**Exercise description:**
Write out, word for word, only the lines from the one with "B2GP-PLYP-D3(BJ)//ωB97X-D3(BJ) predicts that" to the end of the data below.

**Stored data:**

Computed values

B2GP-PLYP-D3(BJ)//ωB97X-D3(BJ) predicts that the gas-phase dissociative ionization e⁻ + n-C3F7OCH3 → CH3OCF2CFCF3⁺ (rearranged) + F + 2 e⁻ (parent molecule: heptafluoropropyl methyl ether) (remark: this method's mean absolute error is over its lab check's limit) has a thermochemical threshold Eth(0 K) of 12.47 eV.
r2SCAN predicts that an O atom (bonded to 2 In and 1 Ga; 3.56 Å from the defect) at interstitial H (charge -1; as H on metal; nearest metals In at 1.7 Å, In at 3.1 Å, In at 3.2 Å, Ga at 3.4 Å and Ga at 3.5 Å) in amorphous phase of In-Ga-Zn-O with 2:2:1 cation stoichiometry (remark: such values missed their lab check; a learned potential made the glass; usually not the lowest form at this charge; includes a lasting rearrangement of the glass) has a ¹⁷O quadrupole coupling constant (C_Q) of 5.08 MHz and a quadrupolar asymmetry of 0.31.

**Solved problem:**
B2GP-PLYP-D3(BJ)//ωB97X-D3(BJ) predicts that the gas-phase dissociative ionization e⁻ + n-C3F7OCH3 → CH3OCF2CFCF3⁺ (rearranged) + F + 2 e⁻ (parent molecule: heptafluoropropyl methyl ether) (remark: this method's mean absolute error is over its lab check's limit) has a thermochemical threshold Eth(0 K) of 12.47 eV.
r2SCAN predicts that an O atom (bonded to 2 In and 1 Ga; 3.56 Å from the defect) at interstitial H (charge -1; as H on metal; nearest metals In at 1.7 Å, In at 3.1 Å, In at 3.2 Å, Ga at 3.4 Å and Ga at 3.5 Å) in amorphous phase of In-Ga-Zn-O with 2:2:1 cation stoichiometry (remark: such values missed their lab check; a learned potential made the glass; usually not the lowest form at this charge; includes a lasting rearrangement of the glass) has a ¹⁷O quadrupole coupling constant (C_Q) of 5.08 MHz and a quadrupolar asymmetry of 0.31.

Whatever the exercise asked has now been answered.